> [Directions for this task]: Print the data exactly, leaving nothing out.

> [Entries provided]:
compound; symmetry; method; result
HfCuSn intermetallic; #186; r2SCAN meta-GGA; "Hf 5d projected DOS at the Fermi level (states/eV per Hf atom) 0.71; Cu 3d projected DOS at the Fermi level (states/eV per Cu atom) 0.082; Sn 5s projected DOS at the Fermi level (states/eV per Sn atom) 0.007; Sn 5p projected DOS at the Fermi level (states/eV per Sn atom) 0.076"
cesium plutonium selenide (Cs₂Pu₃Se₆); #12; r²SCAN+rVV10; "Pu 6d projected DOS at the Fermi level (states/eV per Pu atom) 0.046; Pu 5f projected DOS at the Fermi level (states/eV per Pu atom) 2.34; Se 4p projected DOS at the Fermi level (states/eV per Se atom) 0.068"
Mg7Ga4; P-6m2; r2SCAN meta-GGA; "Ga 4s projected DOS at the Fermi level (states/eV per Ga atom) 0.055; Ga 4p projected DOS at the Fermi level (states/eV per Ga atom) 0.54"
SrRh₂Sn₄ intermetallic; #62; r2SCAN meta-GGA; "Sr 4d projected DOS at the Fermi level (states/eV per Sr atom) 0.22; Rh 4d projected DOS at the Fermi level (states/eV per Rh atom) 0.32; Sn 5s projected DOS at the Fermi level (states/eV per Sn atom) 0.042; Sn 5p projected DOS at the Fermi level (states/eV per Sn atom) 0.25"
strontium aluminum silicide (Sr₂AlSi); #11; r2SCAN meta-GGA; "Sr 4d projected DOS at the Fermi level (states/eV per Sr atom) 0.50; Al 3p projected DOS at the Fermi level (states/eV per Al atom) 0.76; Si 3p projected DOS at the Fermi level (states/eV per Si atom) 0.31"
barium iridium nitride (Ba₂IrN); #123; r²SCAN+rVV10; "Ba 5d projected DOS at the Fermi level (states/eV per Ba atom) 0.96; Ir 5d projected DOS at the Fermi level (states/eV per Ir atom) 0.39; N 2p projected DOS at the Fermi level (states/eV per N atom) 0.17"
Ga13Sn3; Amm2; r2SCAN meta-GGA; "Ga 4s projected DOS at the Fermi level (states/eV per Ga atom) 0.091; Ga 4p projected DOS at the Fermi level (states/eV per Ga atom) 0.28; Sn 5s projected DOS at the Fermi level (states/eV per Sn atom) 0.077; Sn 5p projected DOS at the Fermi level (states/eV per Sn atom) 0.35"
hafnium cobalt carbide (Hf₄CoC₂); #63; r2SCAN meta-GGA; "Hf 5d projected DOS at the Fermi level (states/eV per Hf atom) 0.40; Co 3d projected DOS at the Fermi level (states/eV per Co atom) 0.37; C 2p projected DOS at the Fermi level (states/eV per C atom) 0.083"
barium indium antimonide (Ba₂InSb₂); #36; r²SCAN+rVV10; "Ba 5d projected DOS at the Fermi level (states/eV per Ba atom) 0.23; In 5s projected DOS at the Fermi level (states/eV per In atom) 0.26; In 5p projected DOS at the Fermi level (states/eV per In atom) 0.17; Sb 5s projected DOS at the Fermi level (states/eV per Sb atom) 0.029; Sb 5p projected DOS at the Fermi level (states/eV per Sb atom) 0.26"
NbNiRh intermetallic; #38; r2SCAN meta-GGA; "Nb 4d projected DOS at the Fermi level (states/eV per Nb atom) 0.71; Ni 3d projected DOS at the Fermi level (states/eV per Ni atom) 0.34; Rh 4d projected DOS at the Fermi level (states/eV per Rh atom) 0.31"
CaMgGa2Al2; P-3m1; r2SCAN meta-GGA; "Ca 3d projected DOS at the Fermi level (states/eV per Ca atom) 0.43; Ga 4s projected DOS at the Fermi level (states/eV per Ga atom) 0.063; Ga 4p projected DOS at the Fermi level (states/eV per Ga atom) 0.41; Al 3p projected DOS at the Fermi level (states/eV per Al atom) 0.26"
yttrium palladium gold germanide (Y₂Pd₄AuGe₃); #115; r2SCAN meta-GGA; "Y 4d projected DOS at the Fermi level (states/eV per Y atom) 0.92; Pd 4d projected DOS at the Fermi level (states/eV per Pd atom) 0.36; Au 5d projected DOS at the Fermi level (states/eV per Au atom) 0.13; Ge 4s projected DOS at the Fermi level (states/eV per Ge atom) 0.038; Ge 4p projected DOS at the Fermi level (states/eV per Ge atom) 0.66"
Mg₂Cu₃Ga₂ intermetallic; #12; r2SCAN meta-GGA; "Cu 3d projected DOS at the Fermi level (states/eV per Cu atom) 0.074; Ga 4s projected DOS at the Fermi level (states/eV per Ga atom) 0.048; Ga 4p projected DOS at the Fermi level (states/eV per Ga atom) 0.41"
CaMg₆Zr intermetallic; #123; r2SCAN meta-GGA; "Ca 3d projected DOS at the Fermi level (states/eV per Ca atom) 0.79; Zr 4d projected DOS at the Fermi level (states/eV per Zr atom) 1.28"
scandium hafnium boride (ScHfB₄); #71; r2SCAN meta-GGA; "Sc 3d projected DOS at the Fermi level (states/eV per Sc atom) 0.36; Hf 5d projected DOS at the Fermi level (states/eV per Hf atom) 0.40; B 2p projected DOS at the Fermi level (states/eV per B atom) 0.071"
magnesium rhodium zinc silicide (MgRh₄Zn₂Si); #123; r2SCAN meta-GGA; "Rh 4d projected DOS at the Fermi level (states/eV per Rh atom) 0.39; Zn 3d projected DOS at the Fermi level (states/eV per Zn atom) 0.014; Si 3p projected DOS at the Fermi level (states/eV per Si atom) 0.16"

> [Problem solution]:
compound; symmetry; method; result
HfCuSn intermetallic; #186; r2SCAN meta-GGA; "Hf 5d projected DOS at the Fermi level (states/eV per Hf atom) 0.71; Cu 3d projected DOS at the Fermi level (states/eV per Cu atom) 0.082; Sn 5s projected DOS at the Fermi level (states/eV per Sn atom) 0.007; Sn 5p projected DOS at the Fermi level (states/eV per Sn atom) 0.076"
cesium plutonium selenide (Cs₂Pu₃Se₆); #12; r²SCAN+rVV10; "Pu 6d projected DOS at the Fermi level (states/eV per Pu atom) 0.046; Pu 5f projected DOS at the Fermi level (states/eV per Pu atom) 2.34; Se 4p projected DOS at the Fermi level (states/eV per Se atom) 0.068"
Mg7Ga4; P-6m2; r2SCAN meta-GGA; "Ga 4s projected DOS at the Fermi level (states/eV per Ga atom) 0.055; Ga 4p projected DOS at the Fermi level (states/eV per Ga atom) 0.54"
SrRh₂Sn₄ intermetallic; #62; r2SCAN meta-GGA; "Sr 4d projected DOS at the Fermi level (states/eV per Sr atom) 0.22; Rh 4d projected DOS at the Fermi level (states/eV per Rh atom) 0.32; Sn 5s projected DOS at the Fermi level (states/eV per Sn atom) 0.042; Sn 5p projected DOS at the Fermi level (states/eV per Sn atom) 0.25"
strontium aluminum silicide (Sr₂AlSi); #11; r2SCAN meta-GGA; "Sr 4d projected DOS at the Fermi level (states/eV per Sr atom) 0.50; Al 3p projected DOS at the Fermi level (states/eV per Al atom) 0.76; Si 3p projected DOS at the Fermi level (states/eV per Si atom) 0.31"
barium iridium nitride (Ba₂IrN); #123; r²SCAN+rVV10; "Ba 5d projected DOS at the Fermi level (states/eV per Ba atom) 0.96; Ir 5d projected DOS at the Fermi level (states/eV per Ir atom) 0.39; N 2p projected DOS at the Fermi level (states/eV per N atom) 0.17"
Ga13Sn3; Amm2; r2SCAN meta-GGA; "Ga 4s projected DOS at the Fermi level (states/eV per Ga atom) 0.091; Ga 4p projected DOS at the Fermi level (states/eV per Ga atom) 0.28; Sn 5s projected DOS at the Fermi level (states/eV per Sn atom) 0.077; Sn 5p projected DOS at the Fermi level (states/eV per Sn atom) 0.35"
hafnium cobalt carbide (Hf₄CoC₂); #63; r2SCAN meta-GGA; "Hf 5d projected DOS at the Fermi level (states/eV per Hf atom) 0.40; Co 3d projected DOS at the Fermi level (states/eV per Co atom) 0.37; C 2p projected DOS at the Fermi level (states/eV per C atom) 0.083"
barium indium antimonide (Ba₂InSb₂); #36; r²SCAN+rVV10; "Ba 5d projected DOS at the Fermi level (states/eV per Ba atom) 0.23; In 5s projected DOS at the Fermi level (states/eV per In atom) 0.26; In 5p projected DOS at the Fermi level (states/eV per In atom) 0.17; Sb 5s projected DOS at the Fermi level (states/eV per Sb atom) 0.029; Sb 5p projected DOS at the Fermi level (states/eV per Sb atom) 0.26"
NbNiRh intermetallic; #38; r2SCAN meta-GGA; "Nb 4d projected DOS at the Fermi level (states/eV per Nb atom) 0.71; Ni 3d projected DOS at the Fermi level (states/eV per Ni atom) 0.34; Rh 4d projected DOS at the Fermi level (states/eV per Rh atom) 0.31"
CaMgGa2Al2; P-3m1; r2SCAN meta-GGA; "Ca 3d projected DOS at the Fermi level (states/eV per Ca atom) 0.43; Ga 4s projected DOS at the Fermi level (states/eV per Ga atom) 0.063; Ga 4p projected DOS at the Fermi level (states/eV per Ga atom) 0.41; Al 3p projected DOS at the Fermi level (states/eV per Al atom) 0.26"
yttrium palladium gold germanide (Y₂Pd₄AuGe₃); #115; r2SCAN meta-GGA; "Y 4d projected DOS at the Fermi level (states/eV per Y atom) 0.92; Pd 4d projected DOS at the Fermi level (states/eV per Pd atom) 0.36; Au 5d projected DOS at the Fermi level (states/eV per Au atom) 0.13; Ge 4s projected DOS at the Fermi level (states/eV per Ge atom) 0.038; Ge 4p projected DOS at the Fermi level (states/eV per Ge atom) 0.66"
Mg₂Cu₃Ga₂ intermetallic; #12; r2SCAN meta-GGA; "Cu 3d projected DOS at the Fermi level (states/eV per Cu atom) 0.074; Ga 4s projected DOS at the Fermi level (states/eV per Ga atom) 0.048; Ga 4p projected DOS at the Fermi level (states/eV per Ga atom) 0.41"
CaMg₆Zr intermetallic; #123; r2SCAN meta-GGA; "Ca 3d projected DOS at the Fermi level (states/eV per Ca atom) 0.79; Zr 4d projected DOS at the Fermi level (states/eV per Zr atom) 1.28"
scandium hafnium boride (ScHfB₄); #71; r2SCAN meta-GGA; "Sc 3d projected DOS at the Fermi level (states/eV per Sc atom) 0.36; Hf 5d projected DOS at the Fermi level (states/eV per Hf atom) 0.40; B 2p projected DOS at the Fermi level (states/eV per B atom) 0.071"
magnesium rhodium zinc silicide (MgRh₄Zn₂Si); #123; r2SCAN meta-GGA; "Rh 4d projected DOS at the Fermi level (states/eV per Rh atom) 0.39; Zn 3d projected DOS at the Fermi level (states/eV per Zn atom) 0.014; Si 3p projected DOS at the Fermi level (states/eV per Si atom) 0.16"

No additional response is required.